▸ EXERCISE
In the records below, begin at the line that has "elastic constants) \\" and stop after the line that has "GGA-PBEsol & 438.5 & - \\"; quote those lines verbatim and nothing more.

▸ EXTRACTED INFORMATION
=====
cubic Ti (titanium) in Fm-3m, (110)-oriented surface, thickness t = 5.7 Å by PBEsol -> surface energy 2.1 J/m2; vs experimental value: Ti (P63/mmc): mean surface energy = 1.7 J/m²
rhombohedral SrPb2Al3Ge3H3 in R3 by r2SCAN -> density 5.662 g/cm³, mean distance to the nearest neighbour 2.110 Å, lattice constant a 7.282 Å, lattice constant c 15.40 Å, mean distance from Sr to its 3 nearest neighbours 2.461 Å, mean distance from Pb to its 3 nearest neighbours 2.601 Å
β-tin monotelluride(001) surface, thickness t = 9.4 Å by PBE (remark: doubtful: it includes the strain energy of another functional's geometry) -> surface energy 0.2 J/m2
Ta2Nb2AsP3 in Cm by PET-OMat-S (machine-learned potential) -> energy of formation -0.9 eV/atom
rhombohedral Ca2N (calcium subnitride) in R-3m, (11-20)-oriented surface, thickness t = 3.6 Å by r2SCAN (remark: doubtful: it includes the strain energy of another functional's geometry) -> surface energy 0.7 J/m2
BiSbSeTe2, Zn substituting for Sb in a sheet, 14.3% Zn by PBEsol (remark: doubtful) -> work function 5.3 eV
epsilon-indium(II) selenide, nanosheet, 1 monolayer by LDA -> ionization energy 6.2 eV
orthorhombic titanium vanadium tungsten oxide TiVW2O10 in Pmm2 by PBEsol (remark: doubtful: it includes the strain energy of another functional's geometry) -> energy of mixing from TiWO5 and VWO5 in the Pmm2 structure 5.088 meV/atom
Computed values

compound & space group & functional & θ$_{D}$ from elastic constants [K] & experiment \\
\hline
CaPbTe$_{2}$ & P4/mmm & GGA-PBEsol & 199.1 & - \\
ordered Sc$_{0.5}$Ga$_{0.5}$N & P3m1 & GGA-PBEsol & 506.4 & - \\
Cu$_{3}$Ni & P$\bar{6}$m2 & GGA-PBEsol & 399.0 & - \\
NbC & P$\bar{6}$m2 & GGA-PBEsol & 551.6 & NbC (NaCl type, Fm-3m): Debye temperature 740 K (from elastic constants) \\
NiAs-type NiTe & P63/mmc & GGA-PBEsol & 271.7 & - \\
ZnCS$_{3}$ & R$\bar{3}$c & GGA-PBEsol & 366.2 & - \\
InGa$_{2}$AlAs$_{4}$ & I$\bar{4}$2m & GGA-PBEsol & 311.8 & - \\
Ag & - & GGA-PBEsol & 237.6 & Debye temperature 215 K (representative value) \\
MoCoCu$_{2}$ & P4mm & GGA-PBEsol & 432.2 & - \\
TiNbMoRu & F$\bar{4}$3m & GGA-PBEsol & 438.5 & - \\
WMoCGe & P3m1 & GGA-PBEsol & 523.8 & - \\
tetragonal NiZn & - & GGA-PBEsol & 414.2 & - \\
ZrAgCuAl & P4mm & GGA-PBEsol & 315.5 & - \\
TiWC & P3m1 & GGA-PBEsol & 487.2 & - \\
AuAg$_{2}$In & P$\bar{3}$m1 & r²SCAN & 142.1 & - \\
ordered Sc$_{0.5}$In$_{0.5}$N & R$\bar{3}$m & GGA-PBEsol & 594.7 & - \\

1. Al3NAs2 (No. 156): PBE+D2 E_f -0.4 eV atom⁻¹
2. ordered InSe0.5S0.5 (No. 187): PET-MAD-S 1.6+D3(BJ) (machine-learned potential) E_f -0.7 eV atom⁻¹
=====
▸ ANSWER SECTION
NbC & P$\bar{6}$m2 & GGA-PBEsol & 551.6 & NbC (NaCl type, Fm-3m): Debye temperature 740 K (from elastic constants) \\
NiAs-type NiTe & P63/mmc & GGA-PBEsol & 271.7 & - \\
ZnCS$_{3}$ & R$\bar{3}$c & GGA-PBEsol & 366.2 & - \\
InGa$_{2}$AlAs$_{4}$ & I$\bar{4}$2m & GGA-PBEsol & 311.8 & - \\
Ag & - & GGA-PBEsol & 237.6 & Debye temperature 215 K (representative value) \\
MoCoCu$_{2}$ & P4mm & GGA-PBEsol & 432.2 & - \\
TiNbMoRu & F$\bar{4}$3m & GGA-PBEsol & 438.5 & - \\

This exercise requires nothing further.